AIM OF THE EXERCISE —
Which of the lines in the data mention the string "factor"? List them all.

(Stored data)
◆ ◆ ◆ ◆
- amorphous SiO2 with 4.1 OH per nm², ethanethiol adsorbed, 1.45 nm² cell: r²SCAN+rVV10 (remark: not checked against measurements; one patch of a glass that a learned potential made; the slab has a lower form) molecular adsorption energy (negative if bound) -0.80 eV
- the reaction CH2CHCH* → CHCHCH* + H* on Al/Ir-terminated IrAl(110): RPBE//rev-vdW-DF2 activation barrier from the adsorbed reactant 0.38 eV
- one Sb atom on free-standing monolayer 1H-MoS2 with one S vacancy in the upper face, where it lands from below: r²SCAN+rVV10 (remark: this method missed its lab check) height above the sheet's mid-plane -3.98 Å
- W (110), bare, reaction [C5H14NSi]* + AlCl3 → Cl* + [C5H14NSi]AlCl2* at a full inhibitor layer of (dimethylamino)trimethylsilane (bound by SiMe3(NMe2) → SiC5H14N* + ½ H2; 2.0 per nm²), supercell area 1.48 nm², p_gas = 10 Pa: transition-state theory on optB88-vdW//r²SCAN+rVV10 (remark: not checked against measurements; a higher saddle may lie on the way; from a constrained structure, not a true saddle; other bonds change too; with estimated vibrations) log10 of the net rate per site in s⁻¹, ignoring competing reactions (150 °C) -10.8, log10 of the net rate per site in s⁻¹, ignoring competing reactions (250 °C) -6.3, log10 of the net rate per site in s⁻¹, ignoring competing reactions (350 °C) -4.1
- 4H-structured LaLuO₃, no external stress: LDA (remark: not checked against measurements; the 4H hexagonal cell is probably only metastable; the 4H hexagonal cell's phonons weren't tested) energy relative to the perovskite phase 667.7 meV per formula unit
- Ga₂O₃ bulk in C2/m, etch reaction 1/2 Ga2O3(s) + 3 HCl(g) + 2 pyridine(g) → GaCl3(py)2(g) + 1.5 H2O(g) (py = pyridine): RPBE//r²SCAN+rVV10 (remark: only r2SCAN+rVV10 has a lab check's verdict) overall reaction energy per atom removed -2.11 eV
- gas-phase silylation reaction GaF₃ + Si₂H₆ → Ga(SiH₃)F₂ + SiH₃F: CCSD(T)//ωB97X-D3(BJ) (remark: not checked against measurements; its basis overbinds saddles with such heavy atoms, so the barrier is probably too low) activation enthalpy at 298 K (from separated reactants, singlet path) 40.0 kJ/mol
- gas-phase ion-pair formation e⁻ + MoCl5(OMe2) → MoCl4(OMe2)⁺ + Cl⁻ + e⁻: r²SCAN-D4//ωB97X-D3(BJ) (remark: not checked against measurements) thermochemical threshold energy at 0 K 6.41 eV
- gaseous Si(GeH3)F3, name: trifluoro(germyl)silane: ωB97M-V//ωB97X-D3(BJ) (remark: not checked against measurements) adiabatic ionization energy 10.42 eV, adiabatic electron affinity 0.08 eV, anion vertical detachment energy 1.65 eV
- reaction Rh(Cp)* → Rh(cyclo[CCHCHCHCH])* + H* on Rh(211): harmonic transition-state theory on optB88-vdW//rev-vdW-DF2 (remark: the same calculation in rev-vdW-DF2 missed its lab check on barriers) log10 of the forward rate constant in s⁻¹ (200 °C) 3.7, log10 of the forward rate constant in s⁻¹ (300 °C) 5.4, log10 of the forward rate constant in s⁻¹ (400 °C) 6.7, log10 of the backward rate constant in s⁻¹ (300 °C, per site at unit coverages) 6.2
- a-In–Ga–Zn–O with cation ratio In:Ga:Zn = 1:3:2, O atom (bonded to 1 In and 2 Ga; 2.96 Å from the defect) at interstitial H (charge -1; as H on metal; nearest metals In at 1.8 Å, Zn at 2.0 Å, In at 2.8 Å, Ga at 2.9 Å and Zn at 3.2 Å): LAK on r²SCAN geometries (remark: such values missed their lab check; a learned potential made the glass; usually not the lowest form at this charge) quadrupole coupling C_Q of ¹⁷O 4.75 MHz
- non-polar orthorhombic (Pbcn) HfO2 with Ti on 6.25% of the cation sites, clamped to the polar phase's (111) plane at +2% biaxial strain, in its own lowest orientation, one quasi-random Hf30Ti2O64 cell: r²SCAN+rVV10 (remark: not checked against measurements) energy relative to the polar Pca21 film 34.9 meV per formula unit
◆ ◆ ◆ ◆
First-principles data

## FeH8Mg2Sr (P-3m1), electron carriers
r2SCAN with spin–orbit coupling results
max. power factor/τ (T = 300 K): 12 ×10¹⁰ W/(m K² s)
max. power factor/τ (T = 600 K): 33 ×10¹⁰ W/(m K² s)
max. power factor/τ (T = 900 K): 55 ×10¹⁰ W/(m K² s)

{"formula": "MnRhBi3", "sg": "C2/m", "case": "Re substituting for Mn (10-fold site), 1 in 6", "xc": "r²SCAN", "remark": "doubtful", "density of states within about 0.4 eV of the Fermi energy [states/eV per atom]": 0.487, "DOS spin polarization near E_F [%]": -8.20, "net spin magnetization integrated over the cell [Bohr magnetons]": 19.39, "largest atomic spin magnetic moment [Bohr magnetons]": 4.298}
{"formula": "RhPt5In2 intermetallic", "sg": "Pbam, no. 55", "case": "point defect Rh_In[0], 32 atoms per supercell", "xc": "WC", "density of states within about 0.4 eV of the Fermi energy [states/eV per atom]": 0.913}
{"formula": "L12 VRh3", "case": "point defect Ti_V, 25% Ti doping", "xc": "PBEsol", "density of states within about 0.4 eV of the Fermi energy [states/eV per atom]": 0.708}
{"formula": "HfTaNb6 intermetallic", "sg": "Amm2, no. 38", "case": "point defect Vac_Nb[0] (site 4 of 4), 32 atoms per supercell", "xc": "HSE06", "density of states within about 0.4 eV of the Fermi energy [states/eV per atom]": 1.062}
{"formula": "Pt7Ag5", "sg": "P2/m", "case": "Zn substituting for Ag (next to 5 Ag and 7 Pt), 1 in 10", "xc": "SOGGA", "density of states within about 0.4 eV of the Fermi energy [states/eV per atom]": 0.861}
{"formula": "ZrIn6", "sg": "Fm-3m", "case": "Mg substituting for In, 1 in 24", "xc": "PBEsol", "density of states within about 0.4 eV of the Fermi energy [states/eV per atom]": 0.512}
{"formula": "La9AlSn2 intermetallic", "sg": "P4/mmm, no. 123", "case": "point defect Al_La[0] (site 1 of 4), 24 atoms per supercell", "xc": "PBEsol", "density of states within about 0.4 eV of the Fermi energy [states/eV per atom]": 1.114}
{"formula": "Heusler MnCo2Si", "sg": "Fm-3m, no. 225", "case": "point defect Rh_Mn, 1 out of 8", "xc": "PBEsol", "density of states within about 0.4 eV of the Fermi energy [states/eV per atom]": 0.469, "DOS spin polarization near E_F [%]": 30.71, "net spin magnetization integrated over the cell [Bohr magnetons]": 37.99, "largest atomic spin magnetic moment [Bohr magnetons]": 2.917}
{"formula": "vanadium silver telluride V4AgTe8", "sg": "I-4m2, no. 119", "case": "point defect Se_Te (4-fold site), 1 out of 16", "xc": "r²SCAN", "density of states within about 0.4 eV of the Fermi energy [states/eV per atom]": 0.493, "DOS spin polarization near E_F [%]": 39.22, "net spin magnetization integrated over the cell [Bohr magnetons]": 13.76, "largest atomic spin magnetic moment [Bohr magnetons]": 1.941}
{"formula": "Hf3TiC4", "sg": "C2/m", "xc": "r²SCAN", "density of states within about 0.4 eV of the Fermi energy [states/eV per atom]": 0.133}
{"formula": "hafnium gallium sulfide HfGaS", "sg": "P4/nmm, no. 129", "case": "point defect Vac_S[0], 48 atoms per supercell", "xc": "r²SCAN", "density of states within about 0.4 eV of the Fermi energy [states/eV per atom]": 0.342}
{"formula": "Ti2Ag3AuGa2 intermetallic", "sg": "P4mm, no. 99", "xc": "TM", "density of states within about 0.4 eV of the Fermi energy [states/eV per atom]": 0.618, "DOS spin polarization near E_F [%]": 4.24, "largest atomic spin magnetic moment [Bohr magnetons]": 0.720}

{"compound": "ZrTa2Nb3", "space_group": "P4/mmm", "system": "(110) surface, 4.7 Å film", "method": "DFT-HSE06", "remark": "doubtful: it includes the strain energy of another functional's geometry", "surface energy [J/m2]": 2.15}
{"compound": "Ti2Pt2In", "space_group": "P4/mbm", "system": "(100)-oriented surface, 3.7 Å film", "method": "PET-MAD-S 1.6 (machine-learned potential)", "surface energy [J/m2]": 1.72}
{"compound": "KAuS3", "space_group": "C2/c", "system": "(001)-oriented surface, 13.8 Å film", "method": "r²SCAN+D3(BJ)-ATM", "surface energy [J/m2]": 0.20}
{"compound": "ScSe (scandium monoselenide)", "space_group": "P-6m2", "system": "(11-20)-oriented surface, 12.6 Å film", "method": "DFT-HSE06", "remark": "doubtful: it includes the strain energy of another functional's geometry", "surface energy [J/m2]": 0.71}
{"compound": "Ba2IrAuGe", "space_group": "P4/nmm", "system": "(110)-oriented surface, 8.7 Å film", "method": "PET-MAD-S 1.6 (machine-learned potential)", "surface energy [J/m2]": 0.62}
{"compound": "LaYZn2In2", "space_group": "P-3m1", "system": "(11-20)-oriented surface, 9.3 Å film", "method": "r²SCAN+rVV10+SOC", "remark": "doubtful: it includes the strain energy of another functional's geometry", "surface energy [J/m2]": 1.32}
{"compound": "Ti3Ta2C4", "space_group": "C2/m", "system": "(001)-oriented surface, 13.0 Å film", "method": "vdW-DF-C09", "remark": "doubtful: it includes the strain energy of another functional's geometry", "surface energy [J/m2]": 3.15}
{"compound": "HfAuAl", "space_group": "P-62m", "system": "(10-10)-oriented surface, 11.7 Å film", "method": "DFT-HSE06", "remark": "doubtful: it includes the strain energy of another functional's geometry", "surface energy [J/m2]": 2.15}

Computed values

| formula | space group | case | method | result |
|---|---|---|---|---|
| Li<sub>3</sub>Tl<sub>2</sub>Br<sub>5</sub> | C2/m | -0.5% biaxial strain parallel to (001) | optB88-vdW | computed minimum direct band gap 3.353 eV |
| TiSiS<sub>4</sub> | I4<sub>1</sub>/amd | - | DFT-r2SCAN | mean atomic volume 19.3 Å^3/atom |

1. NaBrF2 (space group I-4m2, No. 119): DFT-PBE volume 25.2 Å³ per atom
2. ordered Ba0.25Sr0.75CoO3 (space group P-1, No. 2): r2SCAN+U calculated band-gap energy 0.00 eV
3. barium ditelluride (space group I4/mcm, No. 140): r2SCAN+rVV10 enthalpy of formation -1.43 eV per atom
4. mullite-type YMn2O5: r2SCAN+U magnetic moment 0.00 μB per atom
◆ ◆ ◆ ◆
THE COMPLETED TASK —
max. power factor/τ (T = 300 K): 12 ×10¹⁰ W/(m K² s)
max. power factor/τ (T = 600 K): 33 ×10¹⁰ W/(m K² s)
max. power factor/τ (T = 900 K): 55 ×10¹⁰ W/(m K² s)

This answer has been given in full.